_AIM OF THE TASK_
From the line that contains "r²SCAN with HSE06 band edges predicts that a substitutional Al" to the last line of the records below, copy everything exactly, both ends included.

_EXERCISE DATA_
Computed values

r²SCAN+rVV10 with HSE06 band edges gives Te vacancy in stannite Cu2CdSiTe4 (space group I-42m) (remark: further charges may be stable) a number of unpaired spins in charge state 0 of 0.00, a number of unpaired spins in charge state -1 of 1 and a number of unpaired spins in charge state -2 of 0.00.

r²SCAN with HSE06 band edges gives a missing Ge atom in Al$_{2}$GeSe (space group I-42d, no. 122) (growth conditions giving the lowest defect formation energy) (remark: further charges may be stable) a formation energy ΔE$_{f}$ with the Fermi level at the center of the bandgap of 2.66 eV.

DFT-HSE06 predicts that antisite N on the O sublattice in sinoite (Si$_{2}$N$_{2}$O) has a magnetic moment (q = +1) of 2 μB, a magnetic moment (q = 0) of 1 μB and a magnetic moment (q = -1) of 0 μB.

DFT-r2SCAN predicts that a neutral missing Ba atom in hexagonal BaAl$_{2}$O$_{4}$ (space group P6$_{3}$, no. 173) (6c site (0.01, 0.5, 0.01), under Ba-rich conditions) has an unrelaxed defect formation energy of 11.30 eV and a change in total magnetic moment of 2 μB.

r²SCAN+rVV10 gives a Sn$_{3}$IrS$_{8}$(10-17) slab (space group R-3m, no. 166) (outermost layer 2 S (out of 3 S), subsurface S (out of 3 S), S, SnIr, S, 2 S (out of 3 S) and 2 Sn) an electron work function of 6.58 eV.

DFT-r2SCAN predicts that Au hopping between interstitial positions in rock-salt MgO (1- charge state) (remark: this method missed its lab check) has a three-dimensional diffusion barrier of 0.95 eV.

DFT-r2SCAN gives a Nb$_{3}$Al$_{2}$N(111) slab (space group P4$_{1}$32, no. 213) (outermost layer Nb (out of Nb$_{3}$N), subsurface Al and, on the other side, outermost layer Nb$_{2}$N (out of Nb$_{3}$N), subsurface Al) an average surface energy of 2.31 J/m2 and a half the trace of the mean surface stress tensor (tensile positive) of 2.0 N/m.

r²SCAN+rVV10 gives Sr$_{2}$TeAt$_{2}$ (space group P-3m1, no. 164) a shortest Sr–Te bond length of 3.35 Å and a shortest Sr–At bond length of 3.36 Å.

DFT-r2SCAN predicts that a neutral O vacancy in monoclinic BaBiO3 (space group C2/m) (site 4i at 0.26 0 0.19, O-rich) has a defect formation energy of 1.76 eV.

DFT-r2SCAN gives Mg on Hf's site next to a vacancy of O in monoclinic HfO2 (space group P21/c) (remark: the host may rearrange around Mg_Hf–v_O(+2)) a (2+/0) charge transition level above the VBM of 0.13 eV.

r²SCAN with HSE06 band edges predicts that a substitutional S impurity at the O site in MgP$_{2}$O$_{6}$ (space group C2/c, no. 15) (8f position, fractional coordinates 0.08, 0.11, 0.15, synthesis conditions most favouring the defect) (remark: further charges may be stable) has an E$_{form}$ at the VBM (q = +1) of -0.18 eV and an E$_{form}$ at the VBM (q = 0) of 0.75 eV.

r²SCAN+rVV10 with HSE06 band edges predicts that Fe on Ta's site in Cu3TaTe4 (space group P-43m) has a number of unpaired spins in charge state +1 of 2, a number of unpaired spins in charge state 0 of 3, a number of unpaired spins in charge state -1 of 4 and a number of unpaired spins in charge state -2 of 5.

DFT-r2SCAN gives an YFeCo$_{3}$B(0001) slab (space group P6/mmm, no. 191) (outermost layer 3 Co, subsurface YB$_{2}$ and, on the other side, outermost layer YFe$_{2}$, subsurface 3 Co) an average surface energy of 2.34 J/m2 and a half the trace of the mean surface stress tensor (tensile positive) of 0.6 N/m.

DFT-r2SCAN predicts that a La$_{3}$Ni$_{4}$Al$_{2}$(010) slab (space group C2/m, no. 12) (outermost layer La$_{3}$Ni$_{4}$Al$_{2}$, subsurface La$_{3}$Ni$_{4}$Al$_{2}$) has an electron work function of 3.22 eV.

DFT-r2SCAN predicts that a ScGaO$_{3}$(001) slab (space group C2/c, no. 15) (outermost layer 3 O, subsurface Ga) has a computed surface bandgap E$_{g}$ of 3.70 eV.

DD-RSH-CAM gives a substitutional F impurity at the O site in VO(PO$_{4}$) (space group P4/n, no. 85) (Wyckoff site 8g, x = 0.05, y = 0.73, z = 0.78) (remark: further charges may be stable) a (1+/0) charge transition level above the VBM of 2.02 eV and a (1+/0) charge transition level below the CBM of 2.72 eV.

DFT-r2SCAN gives Cu5Sc5O13 (space group P1) a shortest Cu–O bond length of 1.82 Å and a shortest Sc–O bond length of 2.05 Å.

r²SCAN with HSE06 band edges predicts that a substitutional Al impurity at the Sn site in Ti$_{2}$SnO$_{6}$ (space group P-31m, no. 162) has a number of unpaired spins in charge state +2 of 1, a number of unpaired spins in charge state +1 of 0.00 and a number of unpaired spins in charge state -1 of 0.00.

DFT-r2SCAN gives the (11-1) surface of Zn3Mn3O8 (space group C2/m) (ending in Mn2O4 over Zn) an electron work function of 5.55 eV.

DFT-HSE06 predicts that a substitutional F impurity at the Te site in Cs$_{2}$Te$_{2}$ (space group Pbam, no. 55) has a (1+/0) charge transition level above the VBM of 0.50 eV, a (1+/0) charge transition level below the CBM of 1.33 eV, a (0/1−) charge transition level above the VBM of 0.55 eV and a (0/1−) charge transition level below the CBM of 1.28 eV.

DFT-r2SCAN gives a neutral missing vanadium atom in VCoSi (space group Pnma, no. 62) (V-rich) an unrelaxed defect formation energy of 3.45 eV and a change in total magnetic moment of 2.8 μB.

r²SCAN with HSE06 band edges gives a substitutional P impurity at the S site in KPt$_{2}$S$_{3}$ (space group R-3m, no. 166) a number of unpaired spins in charge state +1 of 0.00, a number of unpaired spins in charge state 0 of 1 and a number of unpaired spins in charge state -1 of 0.00.

DFT-r2SCAN predicts that a cubic Laves phase NdPt$_{2}$(331) slab (outermost layer Nd, subsurface 3 Pt) has an electron work function of 3.35 eV.

RPA+ on HSE06's orbitals gives a Schottky defect in CsCl-type CsBr (remark: not checked against measurements) a formation energy for well-separated, fully charged defects of 1.47 eV.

_EXERCISE RESULT_
r²SCAN with HSE06 band edges predicts that a substitutional Al impurity at the Sn site in Ti$_{2}$SnO$_{6}$ (space group P-31m, no. 162) has a number of unpaired spins in charge state +2 of 1, a number of unpaired spins in charge state +1 of 0.00 and a number of unpaired spins in charge state -1 of 0.00.

DFT-r2SCAN gives the (11-1) surface of Zn3Mn3O8 (space group C2/m) (ending in Mn2O4 over Zn) an electron work function of 5.55 eV.

DFT-HSE06 predicts that a substitutional F impurity at the Te site in Cs$_{2}$Te$_{2}$ (space group Pbam, no. 55) has a (1+/0) charge transition level above the VBM of 0.50 eV, a (1+/0) charge transition level below the CBM of 1.33 eV, a (0/1−) charge transition level above the VBM of 0.55 eV and a (0/1−) charge transition level below the CBM of 1.28 eV.

DFT-r2SCAN gives a neutral missing vanadium atom in VCoSi (space group Pnma, no. 62) (V-rich) an unrelaxed defect formation energy of 3.45 eV and a change in total magnetic moment of 2.8 μB.

r²SCAN with HSE06 band edges gives a substitutional P impurity at the S site in KPt$_{2}$S$_{3}$ (space group R-3m, no. 166) a number of unpaired spins in charge state +1 of 0.00, a number of unpaired spins in charge state 0 of 1 and a number of unpaired spins in charge state -1 of 0.00.

DFT-r2SCAN predicts that a cubic Laves phase NdPt$_{2}$(331) slab (outermost layer Nd, subsurface 3 Pt) has an electron work function of 3.35 eV.

RPA+ on HSE06's orbitals gives a Schottky defect in CsCl-type CsBr (remark: not checked against measurements) a formation energy for well-separated, fully charged defects of 1.47 eV.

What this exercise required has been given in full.